**About this exercise**
Only a number is expected: the count of lines in the listing where "learned" occurs.

**Records to process**

Calculations on Mo₅B₂Si [I4/mcm] with DFT-r2SCAN yield an enthalpy of formation of -0.42 eV per atom.
Calculations on PtNi₂ [C2/m] with DFT (LDA) (remark: doubtful: it includes the strain energy of another functional's geometry) yield an enthalpy of formation of 0.03 eV per atom.
Calculations on Cu₄SnAs₄ [P4̄3m] with PBE+D3(BJ) (remark: doubtful: it includes the strain energy of another functional's geometry) yield an enthalpy of formation of 0.25 eV per atom.
Calculations on InSc₃O₆ [R3] with DFT-r2SCAN (remark: doubtful: it includes the strain energy of another functional's geometry) yield an enthalpy of formation of -3.35 eV per atom.
With DFT-PBE, we obtain for AlAsO₄ [I4̄] an enthalpy of formation of -1.98 eV per atom. In experiments on AlAsO4 (P3121), the formation enthalpy is -1431.1 kJ/mol (298.15 K).
Calculations on CdCuS₂ [P3m1] with AM05 yield an enthalpy of formation of -0.25 eV per atom.
Calculations on HfWNbC₃ [P3m1] with PET-OMat-S (machine-learned potential) yield an enthalpy of formation of -0.48 eV per atom.
With DFT-PBE, we obtain for Ge5C3 [P3m1] (remark: doubtful: it includes the strain energy of another functional's geometry) an enthalpy of formation of 0.49 eV per atom.
Calculations on Sc₃Al₂InN₆ [Pmm2] with DFT (LDA) (remark: doubtful: it includes the strain energy of another functional's geometry) yield an enthalpy of formation of -1.60 eV per atom.
Calculations on Pb3ZnSe4 [R-3m] with MACE-MPA-0 (machine-learned potential) yield an enthalpy of formation of -0.50 eV per atom.
With DFT-PBEsol, we obtain for NbPbS₂ [P6₃/mmc] an enthalpy of formation of -0.98 eV per atom.
Calculations on HfZr₄C₂P₃ [R3̄m] with DFT-PBE yield an enthalpy of formation of -1.14 eV per atom.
DFT results

cubic TlPdF3 (space group Pm-3m, #221), indium-for-thallium substitution, site fraction 1/8
functional: PBEsol
energy of substitution: 0.4 eV

tetragonal TaMoN (space group P4/nmm, #129), lead-for-tantalum substitution, site fraction 1/8
functional: r2SCAN-L
remark: doubtful: it includes the strain energy of another functional's geometry
energy of substitution: 5.7 eV

Zr3SSe3Te2 (space group P3m1), Sc substituting for Zr (site 3 of 3), 1 in 12
functional: HSE06+D3(BJ)
remark: doubtful: it includes the strain energy of another functional's geometry
energy of substitution: -0.3 eV

tetragonal CaCu2GeS4 (space group I-42m, #121), phosphorus-for-sulfur substitution, site fraction 1/16
functional: PBEsol
energy of substitution: 1.5 eV

Ag3Cu2Al3 (space group R3m), Ga substituting for Al (next to 9 Al and 3 Cu), 1 in 12
functional: r2SCAN
energy of substitution: 0.2 eV

trigonal VWN2 (space group P3m1, #156), titanium-for-vanadium substitution (site 3 of 3), site fraction 1/12
functional: HSE06
energy of substitution: -1.4 eV

cubic Ti6ZnBi (space group Pm-3, #200), magnesium-for-bismuth substitution, site fraction 1/4
functional: r2SCAN+SOC
energy of substitution: 1.4 eV

rhombohedral RbAlC2O6 (space group R-3, #148), cadmium-for-aluminum substitution, site fraction 1/4
functional: HSE06
remark: doubtful: it includes the strain energy of another functional's geometry
energy of substitution: 7.6 eV

A15 Cr3Ge, manganese-for-germanium substitution, site fraction 1/8
functional: PBEsol
energy of substitution: 1.1 eV

GeBi4STe6 (space group P-3m1), Br substituting for Te (site 3 of 3), 1 in 18
functional: HSE06
remark: doubtful: it includes the strain energy of another functional's geometry
energy of substitution: 0.0 eV

α-tantalum hemicarbide, tin-for-tantalum substitution, site fraction 1/18
functional: SCAN+rVV10
remark: doubtful: it includes the strain energy of another functional's geometry
energy of substitution: 3.4 eV

Pt2SSe2Te (space group Pm), As substituting for Te (site 2 of 2), 1 in 4
functional: rev-vdW-DF2
remark: doubtful: it includes the strain energy of another functional's geometry
energy of substitution: 0.3 eV

cubic ScHfRuCo (space group F-43m, #216), iridium-for-cobalt substitution, site fraction 1/8
functional: r2SCAN+rVV10
remark: doubtful: the cells may be in different spin or electronic states, so their differences needn't come from the stated change
energy of substitution: -2.5 eV

cubic LaPt4Ag (space group F-43m, #216), copper-for-platinum substitution, site fraction 1/16
functional: MS0
remark: doubtful: it includes the strain energy of another functional's geometry
energy of substitution: 0.6 eV

cubic copper(I) tetracyanoborate (space group P-43m, #215), titanium-for-copper substitution, site fraction 1/4
functional: r2SCAN
energy of substitution: -0.5 eV

Rb2Cd2OSe2 (space group C2/m), Sb substituting for Se, 1 in 8
functional: LDA
remark: doubtful: it includes the strain energy of another functional's geometry
energy of substitution: 2.3 eV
Li4Ag2BiSb [P-4m2, tetragonal] / r2SCAN+rVV10 / V/N 18.5 Å³/atom
In2Ga2SiTe4 [P-4] / r2SCAN+rVV10 / V/N 31.2 Å³/atom
SrCa2Al2Ge2 [Immm, orthorhombic] / r²SCAN / V/N 25.9 Å³/atom
TiSn4S6 [Cc, monoclinic] / r2SCAN+rVV10 / V/N 27.0 Å³/atom
Pt3Cu2ZnH2 [P4/mmm, tetragonal] / PBEsol / V/N 10.8 Å³/atom
ZnTi4N5 [I4/m] / r²SCAN / V/N 9.6 Å³/atom
CdIn6As4Se4 [F-43m, cubic] / r2SCAN+rVV10 / V/N 29.1 Å³/atom
Ac2Ge2O7 [P2_1/c, monoclinic] / r²SCAN / V/N 16.3 Å³/atom
ZnIn2As2Br2 [Pmn2_1, orthorhombic] / r²SCAN / V/N 30.7 Å³/atom
TaV2O6(PO4) [P4/n, tetragonal] / r2SCAN+U / V/N 12.1 Å³/atom
InSbTe [P-3m1, trigonal] / r2SCAN+rVV10 / V/N 29.7 Å³/atom
Lu2MgTiO6 [P21/c] / r²SCAN / V/N 10.9 Å³/atom
TaNb2O3 [P4/mmm, tetragonal] / r²SCAN / V/N 12.5 Å³/atom
Ag3SnGe3SiP6 [Cm, monoclinic] / r2SCAN+rVV10 / V/N 19.8 Å³/atom
PbSnS2 [Pmc2_1, orthorhombic] / r2SCAN+rVV10 / V/N 25.2 Å³/atom
Ti3W2O12 [Pbcn] / r²SCAN / V/N 16.4 Å³/atom
Li3ScAt6 [C2/m, monoclinic] / r2SCAN+rVV10 / V/N 34.4 Å³/atom
BaB3C12N3H [P-6, hexagonal] / r²SCAN / V/N 9.9 Å³/atom
Pb2PoTe [Fd-3m, cubic] / r2SCAN+rVV10 / V/N 35.2 Å³/atom
NaGaSb4 [Pnma] / r2SCAN+rVV10 / V/N 30.1 Å³/atom
NaMnTe2 [R-3m, rhombohedral] / r²SCAN / V/N 27.1 Å³/atom
Mg2TiON2 [P-3m1] / r²SCAN / V/N 9.6 Å³/atom
MoN2 [P-6m2, hexagonal] / HSE06 / V/N 9.2 Å³/atom
BeCdAs4 [F222] / r2SCANh / V/N 21.4 Å³/atom
NaCu2VS4 [P-42m, tetragonal] / r²SCAN / V/N 24.7 Å³/atom
YBiZrO5 [R3m, rhombohedral] / r2SCAN+rVV10 / V/N 13.1 Å³/atom
ZnGa2TiN4 [I-42m, tetragonal] / HSE06 / V/N 11.7 Å³/atom
Ac2O2S [P-3m1, trigonal] / r²SCAN / V/N 22.1 Å³/atom
KSrHfWO6 [F-43m, cubic] / r2SCAN+rVV10 / V/N 13.0 Å³/atom
Ba3LaTi4O12 [Im-3m, cubic] / r2SCAN+U / V/N 12.6 Å³/atom
Li3YMg4 [Im-3m, cubic] / r²SCAN / V/N 24.1 Å³/atom
Tl2Pt3Sb2O12 [C2/m] / r2SCAN+rVV10 / V/N 16.2 Å³/atom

First-principles data

Within GGA-PBEsol, the (010) surface of PdHfSi (P2₁/m) (3.9 Å thick film) is found to have an E_vac − E_CBM of 4.39 eV.
The (100) surface of Al₂GaN₃ (C2/m) (6.2 Å thick film) was studied in r²SCAN, where its E_vac − E_CBM equals 2.72 eV.
The (100) surface of AlAg₂BO₄ (I4̄) (7.2 Å thick film) was studied in GGA-PBEsol, where its E_vac − E_CBM equals 4.50 eV.
The (010) surface of Ga₃InN₃As (Cm) (7.0 Å thick film) was studied in r2SCAN+D4, where its E_vac − E_CBM equals 4.34 eV.
Within HSE, the (11-20) surface of Cd3Zn2SSe4 (R3m) (8.3 Å film) is found to have an E_vac − E_CBM of 3.88 eV.
A 2D form of YHSe₂ (P2₁/m) (1-layer) was studied in HLE17, where its E_vac − E_CBM equals 5.15 eV.
The (100) surface of Hg₂Mg₃Se₅ (I4̄m2) (4.3 Å thick film) was studied in HISS, where its E_vac − E_CBM equals 3.66 eV.
The (001) surface of FeSbTe (P2₁/c) (11.7 Å thick film) was studied in r²SCAN, where its E_vac − E_CBM equals 4.72 eV.
Within optB88-vdW, a 2D form of Ta₂MnF₁₂ is found to have an E_vac − E_CBM of 4.52 eV.
Within GGA-PBEsol, the (112̄0) surface of LaNa₃Cl₆ (R3̄) (10.5 Å thick film) is found to have an E_vac − E_CBM of 3.06 eV.
A 2D form of Hg₄TeSO₈ (P2) (1-layer) was studied in r2SCAN+D3(BJ), where its E_vac − E_CBM equals 4.54 eV.
A (11-20) film of LiCrSe2 (about 7 Å thick ({110} on the underlying cubic axes)) was studied in r²SCAN, where its E_vac − E_CBM equals 4.65 eV.
A 2D form of SbS₂ (C2/m) (4 ML) was studied in HSEsol, where its E_vac − E_CBM equals 3.52 eV.
Within BLYP, neutral V_Se (next to 1 Ga and 2 In) in a sheet of Ga₃InSe₃S (32-atom simulation cell) (remark: doubtful) is found to have an E_vac − E_CBM of 3.94 eV.
Within r²SCAN, the (112̄0) surface of ZnCaSbH (R3̄m) (4.3 Å thick film) is found to have an E_vac − E_CBM of 2.94 eV.
Within HSE, the (010) surface of AlGa₂AsSe₃ (Cm) (3.9 Å thick film) is found to have an E_vac − E_CBM of 3.13 eV.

DFT results

## GeAs$_2$O$_7$ (P$\bar{1}$), T = 600 K
r2SCAN results
median free path (heat carriers): 15 nm
median speed (heat carriers): 3.1 km/s
median lifetime (heat carriers): 4.7 ps

## sphene (CaTiSiO$_5$) (C2/c), T = 300 K
r2SCAN results
median free path (heat carriers): 3.9 nm
median speed (heat carriers): 3.5 km/s
median lifetime (heat carriers): 1.3 ps

## Sr$_3$In$_2$As$_4$ (C2/c), T = 600 K
r²SCAN+rVV10 results
median free path (heat carriers): 10 nm
median speed (heat carriers): 2.2 km/s
median lifetime (heat carriers): 4.1 ps

## AgBi$_2$O$_4$ (P4/ncc), T = 600 K
r2SCAN results
median free path (heat carriers): 16 nm
median speed (heat carriers): 1.6 km/s
median lifetime (heat carriers): 9.4 ps

## YAgSe$_2$ (P$\bar{4}$2$_1$m), T = 300 K
r2SCAN results
median free path (heat carriers): 25 nm
median speed (heat carriers): 1.8 km/s
median lifetime (heat carriers): 13 ps

## ZnCoAl4O8 (F-43m), at 300 K
r²SCAN+U results
median free path (heat carriers): 110 nm
median speed (heat carriers): 4.4 km/s
median lifetime (heat carriers): 20 ps

## LiHoW$_2$O$_8$ (P2/c), T = 300 K
r2SCAN results
median free path (heat carriers): 3.1 nm
median speed (heat carriers): 1.9 km/s
median lifetime (heat carriers): 1.7 ps

## EuIBr (Pnma), T = 600 K
r²SCAN+rVV10 results
median free path (heat carriers): 3.8 nm
median speed (heat carriers): 1.6 km/s
median lifetime (heat carriers): 2.1 ps

## Cu$_2$Mg$_7$O$_9$ (P$\bar{1}$), T = 300 K
r2SCAN results
median free path (heat carriers): 44 nm
median speed (heat carriers): 4.6 km/s
median lifetime (heat carriers): 8.6 ps

## ordered In$_{0.5}$Al$_{0.5}$Sb (R3m), T = 300 K
r²SCAN+rVV10 results
median free path (heat carriers): 120 nm
median speed (heat carriers): 2.0 km/s
median lifetime (heat carriers): 76 ps

## Ba2LaPaO6 (P21/c), at 300 K
r2SCAN results
median free path (heat carriers): 29 nm
median speed (heat carriers): 2.3 km/s
median lifetime (heat carriers): 11 ps

## MgAl$_2$TeO$_6$ (C2/c), T = 300 K
r2SCAN results
median free path (heat carriers): 61 nm
median speed (heat carriers): 3.4 km/s
median lifetime (heat carriers): 15 ps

Computed values

r2SCAN+rVV10 and r2SCAN predicts that 2H-MoSe2 (No. 194) has a Frohlich constant for electrons of 0.025, a polaron binding energy E_pol (electron) of 0.93 meV, a polaron effective mass m*_p (electron) of 0.64 m_e, a hole–LO-phonon Fröhlich coupling α_h of 0.031, an E_bind of the hole polaron of 1.1 meV and a polaron mass for holes of 0.97 m_e. HSE06 with spin–orbit coupling gives free carriers (electrons) in LaBi5O9 (No. 8) a Seebeck coefficient S at T = 900 K and doping concentration 1e+18 cm⁻³ of -674 μV K⁻¹, a Seebeck coefficient S at T = 900 K and doping concentration 1e+19 cm⁻³ of -475 μV K⁻¹, a Seebeck coefficient S at T = 900 K and doping concentration 1e+20 cm⁻³ of -278 μV K⁻¹ and a Seebeck coefficient S at T = 900 K and doping concentration 1e+21 cm⁻³ of -100 μV K⁻¹. r2SCAN+U gives Ca2AlWO6 (P21/c) a d_NN(Al–O) of 1.89 Å, a d_NN(W–O) of 1.92 Å and a d_NN(Ca–O) of 2.32 Å. r2SCAN predicts that YAgOTe (No. 129) (at 300 kelvin) has a 50% thermal conductivity accumulation frequency at 100 nm grain size of 138 1/cm and a 90% thermal conductivity accumulation frequency at 100 nm grain size of 416 1/cm. HSE06 with spin–orbit coupling gives BaGaSnH (No. 156) an intrinsic carrier concentration at 600 K of 1.4e+16 cm⁻³ and an intrinsic carrier concentration at 900 K of 3.6e+17 cm⁻³. r2SCAN gives KSb2(PO4)(SO4)2 (No. 2) a ν of the strongest IR band of 997 1/cm, an infrared intensity I_IR of the strongest IR-active phonon of 1922 km/mol, a total IR intensity of 15124 km/mol and an ω_LO,max of 1285 1/cm. PBEsol predicts that Pt6Si5 (No. 11) has a phonon cutoff energy of 59 meV. r2SCAN with spin–orbit coupling gives free carriers (electrons) in LaY7O12 (No. 24) a Seebeck coefficient S at room temperature and doping concentration 1e+18 cm⁻³ of -426 μV K⁻¹, a Seebeck coefficient S at room temperature and doping concentration 1e+19 cm⁻³ of -233 μV K⁻¹, a Seebeck coefficient S at room temperature and doping concentration 1e+20 cm⁻³ of -81 μV K⁻¹ and a Seebeck coefficient S at room temperature and doping concentration 1e+21 cm⁻³ of -6 μV K⁻¹. r2SCAN predicts that delta-Y2S3 (No. 11) (at 300 kelvin) has a Λ_median of heat-carrying phonons of 43 nm, a median group velocity v_g of the heat carriers of 2.7 km/s and a median relaxation time of heat-carrying phonons of 14 ps. r2SCAN gives BaPdRhO6 (No. 149) (at 300 kelvin) a Λ_median of heat-carrying phonons of 13 nm, a median group velocity v_g of the heat carriers of 2.5 km/s and a median relaxation time of heat-carrying phonons of 6.6 ps. r2SCAN gives La2HfN2S2 (No. 139) an electronic dielectric constant of 8.01, a refractive index (RI) of 2.83, a linear birefringence of 0.079, a reflectivity below the band gap of 0.228, an electronic contribution to the polarizability of 22.2 Å³ per formula unit and an ω_LO,max of 663 1/cm. r2SCAN with spin–orbit coupling predicts that free carriers (electrons) in CuInP2Se6 (No. 163) (remark: The undoped crystal's own electrons and holes change the coefficient by 10 μV/K or more up to 10¹⁸ per cm³ at 600 K and up to 10¹⁹ at 900 K, and the second set's often at heavier doping and lower temperature too. Those values hang on the gap, and on giving electrons and holes the same relaxation time. r2SCAN usually makes a gap too narrow. HSE06 gives these bands a gap of 1.22 eV) has a maximum power factor divided by relaxation time at room temperature of 4.0 ×10¹⁰ W/(m K² s), a maximum power factor divided by relaxation time at 600 K of 13 ×10¹⁰ W/(m K² s) and a maximum power factor divided by relaxation time at 900 K of 23 ×10¹⁰ W/(m K² s).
| Compound | Symmetry | Method | Remark | Result |
|---|---|---|---|---|
| trigonal In$_6$PAs$_4$Sb | P3m1, #156 | DFT (r2SCAN) | - | lowest optical phonon frequency at Γ (imaginary shown as negative) 26.35 cm^-1; orientation-averaged phonon thermal conductivity at 300 K 13.45 W/m·K; phonon thermal conductivity perpendicular to the c-axis at 300 K 15.07 W/m·K; lattice thermal conductivity (κ$_{xx}$ + κ$_{yy}$ + κ$_{zz}$)/3 at 300 K with one isotope per element 13.48 W/m·K |
| RuPt | P4/mmm | DFT (PBEsol) | - | electronic DOS in a window of about ±0.2 eV centered on the Fermi energy 1.357 states/eV per atom; average electron speed at the Fermi level 4.976 10⁵ m/s |
| orthorhombic CoNiB$_2$ (cobalt nickel boride) | Amm2, #38 | hybrid DFT (HSE06) | without LO-TO splitting | top zone-centre optical mode 766 cm^-1 |
| trigonal Al$_3$As$_2$Sb | P3m1, #156 | DFT (PBEsol) | doubtful | low-frequency dielectric constant 12 |
| tetragonal YNbSi (yttrium niobium silicide) | P4/nmm, #129 | hybrid DFT (HSE06) | - | electronic DOS in a window of about ±0.2 eV centered on the Fermi energy 0.894 states/eV per atom |
| CsCl-type ScZn | - | rev-vdW-DF2 | - | bulk modulus B 77 GPa |
| BeMg3Se2Te2 | Pmm2 | r²SCAN+rVV10 | - | effective mass of electrons 0.26 mₑ |
| rhombohedral InAlSe$_3$ (indium aluminum selenide) | R32, #155 | hybrid DFT (HSE06) | doubtful: it includes the strain energy of another functional's geometry | E$_f$ -0.7 eV per atom |
| tetragonal Hf-Rh-Ag compound Hf$_4$RhAg | P4/mmm, #123 | PBEsol+DMFT | - | largest screened d-shell local moment in the paramagnetic phase 0.076 μ_B; maximum short-time (τ = 0) d-shell moment 1.222 μ_B; QP mass enhancement 1.032 |
| rhombohedral Mg$_2$Pb$_3$S$_4$Se | R3m, #160 | r²SCAN+SOC | - | theoretical energy gap 1.2 eV |
| ordered CuInSe0.5S0.5Te | C2 | MACE-MPA-0+D3(BJ) (machine-learned potential) | - | average volume per atom 26 A^3/atom |
| orthorhombic Bi$_2$TeO$_6$ | Ccce, #68 | evGW@r²SCAN | - | theoretical minimum direct band gap 3.636 eV |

**Answer**
3